◆ TASK GOAL
Transcribe the records word for word, beginning with the first line and ending with the line that contains "Φ 4.47 eV |"; include nothing else.

BEGIN

| Formula | Space group | Case | Theory | Remark | Result |
|---|---|---|---|---|---|
| IrMo(110) surface | P4/mmm, No. 123 | 9.7 Å thick film | r2SCAN+D3(BJ)-ATM | - | surface energy σ 3.69 J m-2 |
| Ni7HfAs2(100) surface | I4/mmm, No. 139 | 7.4 Å thick film | r2SCAN+SOC | - | work function Φ 4.47 eV |
| AlGa3P3Sb | R3m, No. 160 | - | LDA | - | theoretical HOMO-LUMO gap 0.000 eV |
| ZrSn3S7Se | Pm | sheet, 1 layer | r2SCAN+D3(BJ) | - | theoretical energy band gap 0.69 eV |
| Hg3Cd2S3Se2(010) surface | Imm2, No. 44 | 8.5 Å thick film | HSE06 | - | ⟨dNN⟩ 2.516 Å; vertical distance between the film's topmost and bottommost nuclei 7.047 Å; minimum atomic pair distance r_min 2.480 Å |
| Mg2Mo3O8 | P63mc | Bi substituting for Mg (6-fold site), 1 in 4 | r2SCAN | doubtful: this method may have relaxed the cell to another structure than the given one | substitution energy 4.45 eV |
| M'-LuTaO4 | P2/c | - | MACE-MPA-0+D3(BJ) (machine-learned potential) | - | G_VRH 61.56 GPa; Hill Young's modulus EH 159.1 GPa; ν_VRH 0.292; longitudinal wave speed cL in a polycrystal 4.609 km s⁻¹; aggregate shear-wave velocity VS 2.499 km s⁻¹; θD from elastic constants 364.8 K |
| chalcopyrite CuBSe2 | I-42d | (110) surface, 7.4 Å film | HISS | - | theoretical energy band gap 2.65 eV |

END

◆ RESULT FOR THIS TASK
| Formula | Space group | Case | Theory | Remark | Result |
|---|---|---|---|---|---|
| IrMo(110) surface | P4/mmm, No. 123 | 9.7 Å thick film | r2SCAN+D3(BJ)-ATM | - | surface energy σ 3.69 J m-2 |
| Ni7HfAs2(100) surface | I4/mmm, No. 139 | 7.4 Å thick film | r2SCAN+SOC | - | work function Φ 4.47 eV |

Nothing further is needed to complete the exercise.